> **What you have to do**
Return exactly the span of lines in the following data that opens with the line containing "triclinic N2 Se7" and closes with the line containing "rhombohedral Y3Ta4 intermetallic, R-3, -, ML-r²SCAN, -, ħω_p". Include nothing else.

================================

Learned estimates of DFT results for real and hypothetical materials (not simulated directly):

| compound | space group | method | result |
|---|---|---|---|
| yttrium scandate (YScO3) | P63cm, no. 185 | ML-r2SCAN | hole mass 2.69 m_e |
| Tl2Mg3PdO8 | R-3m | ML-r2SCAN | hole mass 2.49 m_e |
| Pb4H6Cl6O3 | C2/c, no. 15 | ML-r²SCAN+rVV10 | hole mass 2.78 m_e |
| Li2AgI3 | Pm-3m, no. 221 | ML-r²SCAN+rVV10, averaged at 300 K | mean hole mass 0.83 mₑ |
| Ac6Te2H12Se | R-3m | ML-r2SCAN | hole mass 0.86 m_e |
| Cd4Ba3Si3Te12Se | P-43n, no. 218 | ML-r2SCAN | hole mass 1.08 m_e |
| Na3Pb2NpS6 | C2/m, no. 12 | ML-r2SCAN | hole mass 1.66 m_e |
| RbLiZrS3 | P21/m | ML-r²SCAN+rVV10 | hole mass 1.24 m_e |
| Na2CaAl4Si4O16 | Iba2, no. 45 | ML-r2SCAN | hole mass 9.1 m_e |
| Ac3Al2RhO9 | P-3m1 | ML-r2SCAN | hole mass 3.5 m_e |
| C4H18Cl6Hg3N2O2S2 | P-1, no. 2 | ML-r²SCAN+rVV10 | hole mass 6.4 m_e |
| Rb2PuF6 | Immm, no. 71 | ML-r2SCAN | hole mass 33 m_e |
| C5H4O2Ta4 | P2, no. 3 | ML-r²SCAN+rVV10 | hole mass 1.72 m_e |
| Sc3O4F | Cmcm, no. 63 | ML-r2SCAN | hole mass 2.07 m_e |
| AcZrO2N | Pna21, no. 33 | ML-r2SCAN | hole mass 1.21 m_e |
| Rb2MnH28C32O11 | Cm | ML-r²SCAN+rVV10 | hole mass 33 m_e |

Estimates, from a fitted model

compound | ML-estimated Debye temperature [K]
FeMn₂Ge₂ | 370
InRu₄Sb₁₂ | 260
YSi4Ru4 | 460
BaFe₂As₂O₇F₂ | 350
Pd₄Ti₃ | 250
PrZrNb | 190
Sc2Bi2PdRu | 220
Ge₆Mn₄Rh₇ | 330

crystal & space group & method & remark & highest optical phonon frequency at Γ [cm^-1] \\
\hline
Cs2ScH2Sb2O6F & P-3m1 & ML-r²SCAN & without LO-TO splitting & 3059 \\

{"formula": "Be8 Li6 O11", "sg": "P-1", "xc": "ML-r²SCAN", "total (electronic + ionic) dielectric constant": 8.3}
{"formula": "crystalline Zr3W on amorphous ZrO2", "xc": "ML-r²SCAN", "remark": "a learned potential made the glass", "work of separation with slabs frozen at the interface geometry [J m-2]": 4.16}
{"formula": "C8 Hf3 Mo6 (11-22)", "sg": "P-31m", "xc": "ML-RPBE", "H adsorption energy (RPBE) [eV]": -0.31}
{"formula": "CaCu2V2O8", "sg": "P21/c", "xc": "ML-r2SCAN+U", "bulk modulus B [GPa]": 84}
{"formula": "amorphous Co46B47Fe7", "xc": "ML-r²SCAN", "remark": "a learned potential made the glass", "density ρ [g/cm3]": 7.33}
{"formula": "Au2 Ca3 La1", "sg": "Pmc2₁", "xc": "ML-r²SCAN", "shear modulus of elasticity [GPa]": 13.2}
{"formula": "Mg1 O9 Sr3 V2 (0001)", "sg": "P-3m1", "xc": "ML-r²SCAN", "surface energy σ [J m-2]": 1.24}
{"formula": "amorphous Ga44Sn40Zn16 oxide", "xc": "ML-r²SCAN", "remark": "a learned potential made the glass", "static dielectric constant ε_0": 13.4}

================================

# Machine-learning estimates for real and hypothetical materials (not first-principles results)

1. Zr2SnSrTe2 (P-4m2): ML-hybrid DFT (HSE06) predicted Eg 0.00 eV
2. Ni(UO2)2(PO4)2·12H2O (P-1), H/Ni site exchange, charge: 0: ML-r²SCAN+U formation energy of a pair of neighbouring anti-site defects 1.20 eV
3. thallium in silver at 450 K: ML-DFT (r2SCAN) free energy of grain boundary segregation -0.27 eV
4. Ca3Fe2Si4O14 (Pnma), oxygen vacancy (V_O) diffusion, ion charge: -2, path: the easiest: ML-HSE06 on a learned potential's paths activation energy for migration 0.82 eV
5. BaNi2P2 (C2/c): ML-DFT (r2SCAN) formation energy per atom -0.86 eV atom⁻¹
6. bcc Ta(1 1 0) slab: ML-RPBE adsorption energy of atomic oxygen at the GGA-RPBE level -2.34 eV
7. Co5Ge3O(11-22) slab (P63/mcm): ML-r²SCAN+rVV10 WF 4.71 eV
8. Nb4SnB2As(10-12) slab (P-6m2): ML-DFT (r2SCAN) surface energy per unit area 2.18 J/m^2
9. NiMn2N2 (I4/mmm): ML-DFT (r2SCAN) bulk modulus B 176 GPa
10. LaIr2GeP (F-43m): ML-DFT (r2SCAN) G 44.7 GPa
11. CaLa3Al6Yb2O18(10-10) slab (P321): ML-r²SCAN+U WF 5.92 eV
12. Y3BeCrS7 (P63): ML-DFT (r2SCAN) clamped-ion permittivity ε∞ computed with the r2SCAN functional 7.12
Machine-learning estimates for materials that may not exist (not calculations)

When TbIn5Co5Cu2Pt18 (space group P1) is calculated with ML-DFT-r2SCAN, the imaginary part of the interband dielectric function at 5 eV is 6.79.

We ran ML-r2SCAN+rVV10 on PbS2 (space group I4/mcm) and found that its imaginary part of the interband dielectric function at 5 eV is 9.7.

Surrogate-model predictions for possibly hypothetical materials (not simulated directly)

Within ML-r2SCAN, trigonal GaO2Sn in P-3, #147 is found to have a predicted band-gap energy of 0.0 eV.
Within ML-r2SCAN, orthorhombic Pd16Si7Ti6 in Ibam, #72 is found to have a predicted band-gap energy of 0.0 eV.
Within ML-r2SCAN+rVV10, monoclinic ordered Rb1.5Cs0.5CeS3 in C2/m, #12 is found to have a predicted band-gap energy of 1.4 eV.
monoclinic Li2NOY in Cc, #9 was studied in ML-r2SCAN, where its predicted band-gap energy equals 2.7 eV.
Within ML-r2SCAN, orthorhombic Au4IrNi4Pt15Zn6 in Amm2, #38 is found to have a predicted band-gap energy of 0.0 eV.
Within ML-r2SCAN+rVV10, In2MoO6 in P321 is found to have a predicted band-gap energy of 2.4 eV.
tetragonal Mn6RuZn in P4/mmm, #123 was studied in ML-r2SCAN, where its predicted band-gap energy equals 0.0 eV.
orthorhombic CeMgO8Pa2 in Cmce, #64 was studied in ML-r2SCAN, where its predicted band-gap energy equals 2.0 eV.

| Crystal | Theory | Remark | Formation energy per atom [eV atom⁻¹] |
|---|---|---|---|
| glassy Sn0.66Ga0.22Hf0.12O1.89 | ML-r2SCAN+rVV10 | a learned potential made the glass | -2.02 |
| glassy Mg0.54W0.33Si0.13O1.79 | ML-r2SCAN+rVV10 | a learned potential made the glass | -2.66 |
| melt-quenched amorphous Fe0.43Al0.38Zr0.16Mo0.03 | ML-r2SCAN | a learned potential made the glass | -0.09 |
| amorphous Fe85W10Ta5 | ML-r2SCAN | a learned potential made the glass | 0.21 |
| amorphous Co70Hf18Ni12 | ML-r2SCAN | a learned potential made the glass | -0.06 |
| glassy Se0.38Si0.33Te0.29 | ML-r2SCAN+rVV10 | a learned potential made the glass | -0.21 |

================================

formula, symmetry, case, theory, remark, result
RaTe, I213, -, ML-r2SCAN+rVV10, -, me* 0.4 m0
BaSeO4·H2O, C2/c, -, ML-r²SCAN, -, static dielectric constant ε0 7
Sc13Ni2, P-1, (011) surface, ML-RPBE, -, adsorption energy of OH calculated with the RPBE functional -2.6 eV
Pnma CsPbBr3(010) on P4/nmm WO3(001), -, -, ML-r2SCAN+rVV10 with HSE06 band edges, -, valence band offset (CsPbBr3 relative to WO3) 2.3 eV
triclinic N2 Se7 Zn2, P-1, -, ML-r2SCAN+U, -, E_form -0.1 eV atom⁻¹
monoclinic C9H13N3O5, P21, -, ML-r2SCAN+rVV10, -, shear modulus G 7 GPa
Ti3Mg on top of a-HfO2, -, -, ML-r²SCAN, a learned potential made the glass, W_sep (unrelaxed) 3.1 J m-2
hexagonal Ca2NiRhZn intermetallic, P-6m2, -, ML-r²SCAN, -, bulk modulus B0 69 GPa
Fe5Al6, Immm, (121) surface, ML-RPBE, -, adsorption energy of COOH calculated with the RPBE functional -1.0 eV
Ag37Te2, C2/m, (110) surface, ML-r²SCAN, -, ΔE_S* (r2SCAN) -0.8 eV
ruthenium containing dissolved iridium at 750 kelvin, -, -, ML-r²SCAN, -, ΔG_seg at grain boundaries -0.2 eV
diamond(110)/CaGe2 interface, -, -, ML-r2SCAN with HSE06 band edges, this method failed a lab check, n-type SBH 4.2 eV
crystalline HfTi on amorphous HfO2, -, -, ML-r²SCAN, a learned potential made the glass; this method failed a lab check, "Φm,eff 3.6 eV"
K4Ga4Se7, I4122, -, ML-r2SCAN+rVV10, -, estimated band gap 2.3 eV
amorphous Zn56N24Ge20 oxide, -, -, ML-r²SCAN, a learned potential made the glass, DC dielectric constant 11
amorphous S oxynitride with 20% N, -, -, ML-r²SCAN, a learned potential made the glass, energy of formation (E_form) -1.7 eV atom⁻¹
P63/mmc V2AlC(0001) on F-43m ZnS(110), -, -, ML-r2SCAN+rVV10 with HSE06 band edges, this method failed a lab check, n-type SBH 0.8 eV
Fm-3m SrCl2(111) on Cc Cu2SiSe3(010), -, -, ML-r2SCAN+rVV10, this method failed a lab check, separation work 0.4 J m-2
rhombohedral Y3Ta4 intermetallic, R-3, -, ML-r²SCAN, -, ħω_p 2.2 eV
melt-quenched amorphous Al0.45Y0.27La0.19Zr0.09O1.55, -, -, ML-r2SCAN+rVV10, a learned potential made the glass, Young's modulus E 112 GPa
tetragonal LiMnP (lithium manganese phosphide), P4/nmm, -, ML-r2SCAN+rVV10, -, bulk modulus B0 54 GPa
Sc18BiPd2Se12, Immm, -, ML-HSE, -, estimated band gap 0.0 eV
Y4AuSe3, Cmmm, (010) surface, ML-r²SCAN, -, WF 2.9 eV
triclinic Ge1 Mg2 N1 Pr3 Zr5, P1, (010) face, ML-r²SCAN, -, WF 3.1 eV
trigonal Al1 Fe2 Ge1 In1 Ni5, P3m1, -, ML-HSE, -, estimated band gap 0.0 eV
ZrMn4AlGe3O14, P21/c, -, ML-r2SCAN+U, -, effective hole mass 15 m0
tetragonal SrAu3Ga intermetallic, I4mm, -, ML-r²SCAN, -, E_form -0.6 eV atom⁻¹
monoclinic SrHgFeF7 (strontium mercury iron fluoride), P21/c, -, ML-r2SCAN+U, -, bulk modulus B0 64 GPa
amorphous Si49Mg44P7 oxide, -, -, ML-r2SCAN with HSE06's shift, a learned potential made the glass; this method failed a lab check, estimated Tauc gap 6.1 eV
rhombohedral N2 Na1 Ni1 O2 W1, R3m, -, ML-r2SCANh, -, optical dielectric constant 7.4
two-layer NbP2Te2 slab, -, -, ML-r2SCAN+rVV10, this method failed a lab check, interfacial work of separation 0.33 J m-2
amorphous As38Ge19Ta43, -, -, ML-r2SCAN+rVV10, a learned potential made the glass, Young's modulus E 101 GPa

================================

> **Output below**
triclinic N2 Se7 Zn2, P-1, -, ML-r2SCAN+U, -, E_form -0.1 eV atom⁻¹
monoclinic C9H13N3O5, P21, -, ML-r2SCAN+rVV10, -, shear modulus G 7 GPa
Ti3Mg on top of a-HfO2, -, -, ML-r²SCAN, a learned potential made the glass, W_sep (unrelaxed) 3.1 J m-2
hexagonal Ca2NiRhZn intermetallic, P-6m2, -, ML-r²SCAN, -, bulk modulus B0 69 GPa
Fe5Al6, Immm, (121) surface, ML-RPBE, -, adsorption energy of COOH calculated with the RPBE functional -1.0 eV
Ag37Te2, C2/m, (110) surface, ML-r²SCAN, -, ΔE_S* (r2SCAN) -0.8 eV
ruthenium containing dissolved iridium at 750 kelvin, -, -, ML-r²SCAN, -, ΔG_seg at grain boundaries -0.2 eV
diamond(110)/CaGe2 interface, -, -, ML-r2SCAN with HSE06 band edges, this method failed a lab check, n-type SBH 4.2 eV
crystalline HfTi on amorphous HfO2, -, -, ML-r²SCAN, a learned potential made the glass; this method failed a lab check, "Φm,eff 3.6 eV"
K4Ga4Se7, I4122, -, ML-r2SCAN+rVV10, -, estimated band gap 2.3 eV
amorphous Zn56N24Ge20 oxide, -, -, ML-r²SCAN, a learned potential made the glass, DC dielectric constant 11
amorphous S oxynitride with 20% N, -, -, ML-r²SCAN, a learned potential made the glass, energy of formation (E_form) -1.7 eV atom⁻¹
P63/mmc V2AlC(0001) on F-43m ZnS(110), -, -, ML-r2SCAN+rVV10 with HSE06 band edges, this method failed a lab check, n-type SBH 0.8 eV
Fm-3m SrCl2(111) on Cc Cu2SiSe3(010), -, -, ML-r2SCAN+rVV10, this method failed a lab check, separation work 0.4 J m-2
rhombohedral Y3Ta4 intermetallic, R-3, -, ML-r²SCAN, -, ħω_p 2.2 eV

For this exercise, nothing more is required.